### [Goal of the exercise]
Look below for the line that has "Ba₂FeH₆ = 42 15.0 13.59". Set down the lines from there through the line that has "Co2.93Ni0.07O4 = 220 8.9 9.41", exactly as written.
*** Block opens ***
Estimates, from a fitted model

Each compound, then its ML-estimated total thermal conductivity [W/mK]
ZnGeSe3: 1.7
Rb2.72Dy2Cu1.28Se5: 0.9
Sr0.1Yb0.9Mg2Sb2: 2.4
K0.4Na0.6CrS2: 2.6
Na2HAsO4·H2O: 1.7
Zr0.56Nb0.56Ir0.98Sb0.9: 6.2
RbAsS2: 1.2
Er3S5 (P-1): 2.4
PrHgPS: 1.3
RbSmTeSe: 1.5
NdNaSi2O6: 2.0
GdAs3O9 (R-3): 3.8
Mn2InAgTe2Se2: 1.0
BiP2H7CBrO8: 0.9
Mn0.36Cd0.64Te: 1.5
Nd0.95La0.05TiTaO6: 2.0
Eu0.94Ba0.06O: 2.1
CuLuSBr2: 1.1
Cd0.62Sn0.38Te: 0.69
MgZrPb: 11
Cu0.45Ag0.5In0.96Ga0.04Te2 (I-42d): 1.6
BaBi2C2O8: 1.0
BaAl2GeO6: 2.9
YbHg2Sb2: 5.7
Ga2GeSe: 5.3
Zn3Sn2Se6: 1.8
Ni0.6Cr0.4N2: 21
MnPd3O4: 10
Cs3Sc2I9: 0.45
SmAlS3: 1.3
Mg0.4Ni0.6O: 17
BeSiAs2: 63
Estimates, from a fitted model

For each compound: ML-estimated bulk modulus K [GPa]; ML-estimated coefficient of thermal expansion [10⁻⁶ K⁻¹]; ML-estimated volume per atom [Å³/atom]
LaCo₃C₁₅N₉F₁₅ = 14 20.2 15.89
FeZn₂H₆ = 73 22.4 7.32
Ba₂FeH₆ = 42 15.0 13.59
Sm₀.₉₇Gd₀.₀₃ = 37 12.4 33.3
Cs2SeBr6 (Fm-3m) = 14 42.6 34.1
chromium diselenide (CrSe₂) = 43 11.1 19.73
Hf0.034Mo0.816B1.95C0.05 = 280 6.4 8.58
Fe₃WN₄ = 200 9.5 10.68
K₃ScF₆ = 36 25.8 17.24
ZnC₀.₉₂Si₀.₀₈O₃ = 130 12.2 9.46
Ag₂ScSmV₂ = 80 12.3 19.67
Bi₂TeO (No. 12) = 56 18.2 25.2
H5F7 = 8.0 37.4 10.29
Mo₅H₃ = 250 8.0 10.29
CeV₃B = 120 7.2 15.42
Yb₀.₉₅Mn₀.₀₄₅Li₀.₀₀₀₃Mg₀.₀₀₄₇CO₃ = 110 9.3 12.01
Eu₂Os₂O₇ = 200 6.0 12.30
Li₃ReO₅ = 69 21.5 9.86
InCrAs₃ = 64 11.3 20.8
KMgVH2O5 = 44 17.3 11.99
Ho₆Zr₉GeO₂₉ = 180 7.8 12.48
Nb₀.₇Ru₀.₃B = 290 6.9 10.78
Mn(BrO₃)₂ = 21 34.2 15.12
In₀.₅₃₉Nb₂.₄Ta₀.₆Te₄ = 73 11.1 24.9
Co2.93Ni0.07O4 = 220 8.9 9.41
rubidium tetrafluorobromate (RbBrF₄) = 15 47.1 18.88
ErYbO3 = 160 8.1 13.48
cadmium monochloride (CdCl) = 23 39.7 25.8
Er2Pd12As7 = 140 14.2 16.28
germanium monoxide (GeO) (No. 62) = 44 13.9 15.01
Eu₂FeF₆ = 70 15.6 14.58
MgCu₃ = 100 18.5 13.37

Surrogate-model predictions for possibly hypothetical materials (not first-principles results).

Within ML-r²SCAN, Sc2Al2Se3O3 in Pm is found to have a maximum longitudinal piezoelectric strain coefficient of 6 pC/N.
Within ML-r²SCAN + SOC, C28H28CdBr2N8 in P-1 is found to have a VB spin splitting of 0.0 meV.
Within ML-r²SCAN+U, Cr2Nb3O10 in P42/mnm is found to have a highest magnetic moment on any atom of 2.5 Bohr magnetons.
Y2SiAs4Au5 in P21/m was studied in ML-r²SCAN, where its elastic stiffness C11 equals 127 GPa.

| Formula | Space group | Method | Hole mass [m_e] |
|---|---|---|---|
| O₆UY₂ | P4₂/mnm | ML-r2SCAN | 2.22 |
| PtSSi | Pca2₁ | ML-r2SCAN | 0.49 |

Surrogate-model predictions for known or invented materials (not first-principles results).

Formula & Symmetry & Functional & Mean sound speed [km/s] \\
\hline
FrAu$_{3}$Se$_{2}$ & P$\bar{3}$m1 & ML-r²SCAN+rVV10 & 1.090 \\
Cs$_{3}$Au$_{7}$ & Cmmm & ML-r2SCAN & 1.35 \\
K$_{7}$Tl$_{7}$O$_{6}$ & C2 & ML-r2SCAN & 1.56 \\
AuTeS$_{4}$ & P2/m & ML-r2SCAN & 1.88 \\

Output of a DFT surrogate for materials that may not exist (not simulated directly).

ML-r2SCAN+rVV10 with HSE06 band edges run on hexagonal BaAgSb (P63/mmc), Sr-on-Ag substitution (Sr(Ag)) (remark: further charges may be stable) finished: (0/1+) charge transition level above the VBM = 0.46 eV
ML-r2SCAN with HSE06 band edges run on Mg3SrO4 (Pm-3m), O vacancy (remark: further charges may be stable) finished: (0/1+) charge transition level above the VBM = 3.56 eV
ML-r2SCAN with HSE06 band edges run on FeAl3O6 (R-3), O vacancy (remark: further charges may be stable) finished: (0/1+) charge transition level above the VBM = 3.09 eV
ML-DD-RSH-CAM run on monoclinic Cs17NaGa4Cu3Sb9P2 (C2/m), Ga-on-Sb antisite defect (Ga(Sb)) (remark: further charges may be stable) finished: (0/1+) charge transition level above the VBM = 0.52 eV
ML-r2SCAN with HSE06 band edges run on triclinic Ni2WO4 (P-1), S-on-O substitution (S(O)) (remark: further charges may be stable) finished: (0/1+) charge transition level above the VBM = 0.30 eV
ML-DD-RSH-CAM run on orthorhombic ordered InSb0.25As0.75 (Pmn21), Te-on-As substitution (Te(As)) (remark: further charges may be stable) finished: (0/1+) charge transition level above the VBM = 0.39 eV
ML-HSE run on orthorhombic ordered Ba0.25Sr0.75O (Cmmm), F-on-O substitution (F(O)) (remark: further charges may be stable) finished: (0/1+) charge transition level above the VBM = 4.20 eV
ML-r2SCAN with HSE06 band edges run on GaN (F-43m), C on N's site (remark: further charges may be stable) finished: (0/1+) charge transition level above the VBM = 0.33 eV
ML-r2SCAN with HSE06 band edges run on TbPO4 (I41/amd), Br on O's site (remark: further charges may be stable; 4f levels left out) finished: (0/1+) charge transition level above the VBM = 4.68 eV
ML-DD-RSH-CAM run on orthorhombic CaInBO4 (Cmcm), In-on-Ca antisite defect (In(Ca)) (remark: further charges may be stable) finished: (0/1+) charge transition level above the VBM = 5.31 eV
ML-HSE run on monoclinic ScLiO2(SeO3)2 (P21/c), Co interstitial (Co(i)) (remark: further charges may be stable) finished: (0/1+) charge transition level above the VBM = 3.67 eV
ML-DD-RSH-CAM run on trigonal Sr3Al3Sn2SbO14 (P321), Dy-on-Sr substitution (Dy(Sr)) (remark: further charges may be stable; 4f levels left out) finished: (0/1+) charge transition level above the VBM = 6.15 eV
ML-HSE run on orthorhombic Sr2MnAs2 (Ibam), As-on-Mn antisite defect (As(Mn)) (remark: further charges may be stable) finished: (0/1+) charge transition level above the VBM = 0.60 eV
ML-r2SCAN with HSE06 band edges run on orthorhombic MgPt3O6 (Cmmm), H interstitial (H(i)) (remark: further charges may be stable) finished: (0/1+) charge transition level above the VBM = 1.14 eV
ML-HSE run on Cd3ZnS4 (P-43m), In on Cd's site (remark: further charges may be stable) finished: (0/1+) charge transition level above the VBM = 2.33 eV
ML-r2SCAN with HSE06 band edges run on monoclinic BaW2SO9 (P21), W-on-S antisite defect (W(S)) (remark: further charges may be stable) finished: (0/1+) charge transition level above the VBM = 3.32 eV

Output of a DFT surrogate for real and hypothetical materials (not first-principles results)

Calculations on the (1 1 2) facet of FeZn$_{6}$ (#15) with ML-r2SCAN+rVV10 yield a surface energy of 1.26 J/m².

Surrogate-model predictions for known or invented materials (not first-principles results)

Calculations on an In0.625Al0.0625Ga0.3125P/InAlP (In fraction 0.9375) heterostructure on a (110) InP substrate with ML-HSE06+SOC (remark: this method failed a lab check) yield a valence-band offset (In0.625Al0.0625Ga0.3125P minus In0.9375Al0.0625P) of 0.11 eV.
With ML-r2SCAN meta-GGA, we obtain for In6RhGe2 (No. 189) a bare plasma frequency ω_pl of 5.12 eV.
With ML-r2SCAN meta-GGA, we obtain for the Ta2ZrSc3N6 (3 1 0) surface (No. 63) a surface energy γ of 2.21 J m-2.
With ML-r2SCAN with hybrid band edges, we obtain for the a-Si0.8Ti0.2O2/GaP heterojunction (remark: a learned potential made the glass; this method failed a lab check) a CBO (Si0.8Ti0.2O2 relative to GaP) of 1.83 eV.
With ML-r2SCAN and r2SCAN+rVV10, we obtain for TlLiO2 (No. 164) an ε(0) of 18.7.
Calculations on the Co5MnGe3 (10-12) surface (No. 193) with ML-r2SCAN meta-GGA yield a WF of 4.51 eV.
Calculations on Ag6Tl3Sb2AsS12 (No. 7) with ML-HSE06 hybrid DFT yield a predicted bandgap energy of 1.51 eV.
Calculations on CoAl on Ge(111) with ML-r2SCAN with HSE06 band edges (remark: this method failed a lab check) yield an electron injection barrier of 0.57 eV.
With ML-r2SCAN meta-GGA, we obtain for crystalline AgTi/a-ZrO2 (remark: a learned potential made the glass; this method failed a lab check) an effective work function of the metal on the dielectric of 3.68 eV.
With ML-HSE06 hybrid DFT, we obtain for the HfCrBaO6 (1 -1 0) surface (No. 1) (from the bulk band edges) an ionisation energy of 7.79 eV.
Calculations on the Zn4Sb2O9 (0001) surface (No. 165) with ML-r2SCAN meta-GGA yield an ionisation energy of 6.60 eV.
With ML-r2SCAN meta-GGA, we obtain for ZnCs3SbSe (No. 160) a modulus of rigidity of 4.42 GPa.
Calculations on amorphous As73Al15B12 oxynitride with 87% N with ML-r2SCAN with HSE06's shift (remark: a learned potential made the glass; this method failed a lab check) yield a predicted E_Tauc of 3.05 eV.
Calculations on the La2O2TiN2 (0 1 1) surface (No. 71) with ML-r2SCAN meta-GGA yield an ionisation energy of 3.84 eV.
With ML-r2SCAN meta-GGA, we obtain for Pd3Ni28Cu7CoFe7 (No. 14) a bare plasma frequency ω_pl of 4.73 eV.
Calculations on Al5In4TlCl30 (No. 2) with ML-r2SCAN+rVV10 yield a formation energy per atom of -1.57 eV per atom.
{"compound": "Ir8Sr3Te6", "space_group": "No. 69", "method": "ML-r²SCAN", "bare Drude plasma energy [eV]": 2.00}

ML-r²SCAN+rVV10 gives nickel orthovanadate [P-1, no. 2] an energy gain of the FM state over the most stable alternative spin configuration of -8 meV per magnetic atom.
ML-r²SCANh gives H24Os8O33 [Fmm2, no. 42] an energy gain of the FM state over the most stable alternative spin configuration of -36 meV per magnetic atom.
ML-r²SCAN+U predicts that Mn4Nb2O9 [P-3c1, no. 165] has an energy gain of the FM state over the most stable alternative spin configuration of -46 meV per magnetic atom.
ML-r²SCAN+U predicts that OsMnO3 [R3c, no. 161] has an energy gain of the FM state over the most stable alternative spin configuration of -86 meV per magnetic atom.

ML estimates for possibly hypothetical materials (not first-principles results).

ML-r2SCAN+rVV10 with HSE06 band edges gives hexagonal NbN (101̄0)/high-temperature BaGeO₃ (001), lattice match 2 (remark: this method failed a lab check) a Schottky barrier height for electrons of 1.6 eV. ML-HSE06+SOC gives the interface of Ge₀.₅₉₃₇₅Si₀.₄₀₆₂₅ with Si, (001) orientation, at the in-plane lattice constant of Si₀.₁₈₇₅Ge₀.₈₁₂₅ (remark: this method failed a lab check) a conduction band lineup (Si measured from Si₀.₄₀₆₂₅Ge₀.₅₉₃₇₅) of -0.5 eV. ML-r2SCAN+rVV10 gives CoAl(110) on VB(101) (CrB structure) (remark: this method failed a lab check) an interfacial cleavage energy of 4.1 J m⁻². ML-r2SCAN gives Al2MoO4(TeO3)2 [Pnma] a hole effective mass of 3 m₀. ML-r2SCAN gives P in Ni at 800 K a GB segregation free energy of -1.0 eV. ML-r2SCAN+rVV10 predicts that amorphous As27Ge6Se67 (remark: a learned potential made the glass) has a formation energy relative to the pure elements of 0.0 eV/atom. ML-r2SCAN+rVV10 with HSE06 band edges predicts that cubic SrO (100) on top of cubic InP (100), lattice match 2 has a valence band lineup (SrO measured from InP) of -1.9 eV. ML-r2SCAN, quasi-harmonic to first order predicts that beryllium silicate (Be₂SiO₄) [Pc, #7] has an average linear CTE at 300 K (r2SCAN) of 4 ×10⁻⁶ K⁻¹. an ML model of a learned potential predicts that Sb₄₃Se₂₇As₁₆S₁₄ glass has a volumetric mass density of 5.1 g/cc. ML-r2SCAN gives Co2 La1 Si2 [P2₁/c, #14] a modulus of rigidity of 64 GPa. an ML model of the study of adsorption in HSE06 (starting from r2SCAN's structures) predicts that a Ba2 Cu5 O9(001) slab [P4/mmm, #123] has a HSE06 adsorption energy of NH₃ of -0.8 eV. ML-r2SCAN gives Ba as a dilute alloying solute in magnesium (Mg) [P6₃/mmc, #194] an enthalpy of solution from the pure element of 1.3 eV. ML-r2SCAN+rVV10 with HSE06 band edges predicts that a NiAl (110)/CuAlO₂ (011̄2) stack has a Schottky barrier height for electrons of 1.7 eV. ML-r2SCAN predicts that Al1 Ir1 Mg4 Po1 Se6 [P2₁/c, #14] (evaluated at temperature T = 300 K) has a phonon thermal conductivity of the isotopically pure crystal of 4 W m⁻¹ K⁻¹. ML-HSE06 predicts that Ba6 Lu2 O18 Pa3 Tl1 [P3̄, #147] has a predicted E_g of 4.4 eV. ML-r2SCAN predicts that H2CaPaF8 [Cm] has a predicted E_g of 1.2 eV. ML-r2SCAN predicts that Zr₃Zn on top of a-HfO₂ (remark: a learned potential made the glass; this method failed a lab check) has an effective work function of 3.5 eV. ML-r2SCAN gives Ag1 Ca2 O6 Te1 [P1, #1] a ΔE_f of -1.9 eV/atom. ML-HSE06 gives Al1 Dy3 O6 [Cmc2₁, #36] an ion-clamped dielectric constant of 3.5. ML-r2SCAN predicts that a dilute Fe solute in Zr [P63/mmc] has an enthalpy of solution from the pure element of 1.0 eV. ML-r2SCAN+rVV10 with HSE06 band edges predicts that orthorhombic ZrSi (010)/rhombohedral IrF₃ (101̄1) (remark: this method failed a lab check) has a Schottky barrier height for electrons of 1.8 eV. ML-r2SCAN gives Bi1 Pd5 Sb1 [P4/mmm, #123] a plasma frequency ω_p of 4.8 eV. ML-r2SCAN gives crystalline Mo₃InN₄ on top of a-HfO₂, with 2 interfacial O atoms per nm² (remark: a learned potential made the glass) a W_sep (unrelaxed) of 2.9 J m⁻². ML-r2SCAN gives strontium pyrophosphate (Sr₂P₂O₇) [P1, #1] a ΔE_f of -3.0 eV/atom.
*** Block closes ***
### [Task response]
Ba₂FeH₆ = 42 15.0 13.59
Sm₀.₉₇Gd₀.₀₃ = 37 12.4 33.3
Cs2SeBr6 (Fm-3m) = 14 42.6 34.1
chromium diselenide (CrSe₂) = 43 11.1 19.73
Hf0.034Mo0.816B1.95C0.05 = 280 6.4 8.58
Fe₃WN₄ = 200 9.5 10.68
K₃ScF₆ = 36 25.8 17.24
ZnC₀.₉₂Si₀.₀₈O₃ = 130 12.2 9.46
Ag₂ScSmV₂ = 80 12.3 19.67
Bi₂TeO (No. 12) = 56 18.2 25.2
H5F7 = 8.0 37.4 10.29
Mo₅H₃ = 250 8.0 10.29
CeV₃B = 120 7.2 15.42
Yb₀.₉₅Mn₀.₀₄₅Li₀.₀₀₀₃Mg₀.₀₀₄₇CO₃ = 110 9.3 12.01
Eu₂Os₂O₇ = 200 6.0 12.30
Li₃ReO₅ = 69 21.5 9.86
InCrAs₃ = 64 11.3 20.8
KMgVH2O5 = 44 17.3 11.99
Ho₆Zr₉GeO₂₉ = 180 7.8 12.48
Nb₀.₇Ru₀.₃B = 290 6.9 10.78
Mn(BrO₃)₂ = 21 34.2 15.12
In₀.₅₃₉Nb₂.₄Ta₀.₆Te₄ = 73 11.1 24.9
Co2.93Ni0.07O4 = 220 8.9 9.41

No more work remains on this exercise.